* _Task brief_: Please reproduce the listing in full, exactly as given.

--- START ---

First-principles data

Compound & Space group & Method & Remark & Formation energy [eV per atom] \\
\hline
orthorhombic Sc4BiSe3 & #47 & DFT (PBEsol) & - & -1.4 \\
tetragonal Ni3Cd & #139 & r2SCAN meta-GGA & - & 0.2 \\
monoclinic Pb5Ge6C & #6 & MS-B86bl & doubtful: it includes the strain energy of another functional's geometry & 0.3 \\
Cr3Te4 & R-3 & DFT (PBEsol) & - & -0.1 \\
monoclinic Rb2Ge3Te5 & #12 & HSE06 hybrid DFT & - & -0.4 \\
orthorhombic ordered Sn0.2Ge0.8Se & #71 & WC & doubtful: it includes the strain energy of another functional's geometry & -0.3 \\
rhombohedral KInBr3 & #146 & PET-MAD-S 1.6+D3(BJ) (machine-learned potential) & - & -1.5 \\
Ge3SSe2Te3 & P3m1 & rev-vdW-DF2 & - & 0.0 \\
monoclinic CeP5 & #11 & PBEsol+D4 & doubtful: it includes the strain energy of another functional's geometry & -0.6 \\
trigonal AlSe2 & #164 & rev-vdW-DF2 & - & -0.6 \\
monoclinic Ga2B3N5 & #8 & DFT (PBEsol) & - & -0.8 \\
orthorhombic Rb2CdGe & #63 & SevenNet-l3i5 (machine-learned potential) & - & -0.1 \\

--- END ---

* _Response area_:
First-principles data

Compound & Space group & Method & Remark & Formation energy [eV per atom] \\
\hline
orthorhombic Sc4BiSe3 & #47 & DFT (PBEsol) & - & -1.4 \\
tetragonal Ni3Cd & #139 & r2SCAN meta-GGA & - & 0.2 \\
monoclinic Pb5Ge6C & #6 & MS-B86bl & doubtful: it includes the strain energy of another functional's geometry & 0.3 \\
Cr3Te4 & R-3 & DFT (PBEsol) & - & -0.1 \\
monoclinic Rb2Ge3Te5 & #12 & HSE06 hybrid DFT & - & -0.4 \\
orthorhombic ordered Sn0.2Ge0.8Se & #71 & WC & doubtful: it includes the strain energy of another functional's geometry & -0.3 \\
rhombohedral KInBr3 & #146 & PET-MAD-S 1.6+D3(BJ) (machine-learned potential) & - & -1.5 \\
Ge3SSe2Te3 & P3m1 & rev-vdW-DF2 & - & 0.0 \\
monoclinic CeP5 & #11 & PBEsol+D4 & doubtful: it includes the strain energy of another functional's geometry & -0.6 \\
trigonal AlSe2 & #164 & rev-vdW-DF2 & - & -0.6 \\
monoclinic Ga2B3N5 & #8 & DFT (PBEsol) & - & -0.8 \\
orthorhombic Rb2CdGe & #63 & SevenNet-l3i5 (machine-learned potential) & - & -0.1 \\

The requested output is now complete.